§ YOUR TASK: The data below holds a line containing "YTiZnIr; F-43m; ML-r2SCAN; 12.7" and a line containing "orthorhombic ordered CaMg0.25Cd0.75Au4;"; please quote exactly those two lines and every line between them, and nothing else.

§ GIVEN DATA:
┌──
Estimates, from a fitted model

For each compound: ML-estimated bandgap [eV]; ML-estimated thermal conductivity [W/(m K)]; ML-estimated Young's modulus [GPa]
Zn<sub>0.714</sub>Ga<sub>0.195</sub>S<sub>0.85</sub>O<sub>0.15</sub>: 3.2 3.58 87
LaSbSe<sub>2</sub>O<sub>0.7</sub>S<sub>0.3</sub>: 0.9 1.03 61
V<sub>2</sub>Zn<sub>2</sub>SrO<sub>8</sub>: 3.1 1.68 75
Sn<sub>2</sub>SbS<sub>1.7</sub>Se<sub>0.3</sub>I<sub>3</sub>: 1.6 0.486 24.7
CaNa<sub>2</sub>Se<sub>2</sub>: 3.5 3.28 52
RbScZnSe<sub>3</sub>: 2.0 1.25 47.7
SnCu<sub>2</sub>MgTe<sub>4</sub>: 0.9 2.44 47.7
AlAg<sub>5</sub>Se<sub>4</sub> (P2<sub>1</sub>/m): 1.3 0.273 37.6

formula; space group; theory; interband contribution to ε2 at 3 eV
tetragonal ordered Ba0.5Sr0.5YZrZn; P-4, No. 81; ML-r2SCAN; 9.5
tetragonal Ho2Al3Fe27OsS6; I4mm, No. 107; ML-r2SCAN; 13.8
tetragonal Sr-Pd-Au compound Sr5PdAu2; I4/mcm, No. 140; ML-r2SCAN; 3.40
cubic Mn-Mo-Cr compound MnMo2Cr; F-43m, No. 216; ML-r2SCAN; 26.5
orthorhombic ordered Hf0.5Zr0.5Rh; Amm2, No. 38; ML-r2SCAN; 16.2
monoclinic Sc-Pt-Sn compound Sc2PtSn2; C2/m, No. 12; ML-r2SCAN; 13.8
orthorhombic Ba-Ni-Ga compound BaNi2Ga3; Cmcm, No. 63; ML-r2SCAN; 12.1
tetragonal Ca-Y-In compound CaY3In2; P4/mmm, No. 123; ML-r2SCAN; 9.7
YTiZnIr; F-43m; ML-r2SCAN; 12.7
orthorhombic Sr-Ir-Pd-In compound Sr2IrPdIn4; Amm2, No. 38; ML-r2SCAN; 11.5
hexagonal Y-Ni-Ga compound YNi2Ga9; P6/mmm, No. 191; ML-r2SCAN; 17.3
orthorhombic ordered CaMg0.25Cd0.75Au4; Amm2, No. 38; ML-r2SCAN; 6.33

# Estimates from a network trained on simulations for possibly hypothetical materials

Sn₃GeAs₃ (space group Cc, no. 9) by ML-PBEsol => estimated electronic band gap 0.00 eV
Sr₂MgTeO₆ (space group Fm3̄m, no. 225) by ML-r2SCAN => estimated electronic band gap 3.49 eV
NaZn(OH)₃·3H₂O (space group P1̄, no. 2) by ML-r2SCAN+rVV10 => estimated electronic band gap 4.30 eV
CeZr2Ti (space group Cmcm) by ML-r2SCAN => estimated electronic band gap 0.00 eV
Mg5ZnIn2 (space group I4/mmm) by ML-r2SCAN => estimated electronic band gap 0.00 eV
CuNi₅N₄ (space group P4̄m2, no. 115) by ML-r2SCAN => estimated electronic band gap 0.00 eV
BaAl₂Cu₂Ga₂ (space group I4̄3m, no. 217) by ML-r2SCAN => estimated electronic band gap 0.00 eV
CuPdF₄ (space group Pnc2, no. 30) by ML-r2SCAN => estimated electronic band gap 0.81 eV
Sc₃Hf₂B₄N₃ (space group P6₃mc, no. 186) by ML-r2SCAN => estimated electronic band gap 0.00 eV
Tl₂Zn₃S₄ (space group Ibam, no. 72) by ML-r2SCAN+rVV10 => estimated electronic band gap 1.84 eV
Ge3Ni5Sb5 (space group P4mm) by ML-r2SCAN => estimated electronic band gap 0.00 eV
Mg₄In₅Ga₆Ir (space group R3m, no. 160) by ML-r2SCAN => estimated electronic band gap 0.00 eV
└──
§ TASK OUTPUT:
YTiZnIr; F-43m; ML-r2SCAN; 12.7
orthorhombic Sr-Ir-Pd-In compound Sr2IrPdIn4; Amm2, No. 38; ML-r2SCAN; 11.5
hexagonal Y-Ni-Ga compound YNi2Ga9; P6/mmm, No. 191; ML-r2SCAN; 17.3
orthorhombic ordered CaMg0.25Cd0.75Au4; Amm2, No. 38; ML-r2SCAN; 6.33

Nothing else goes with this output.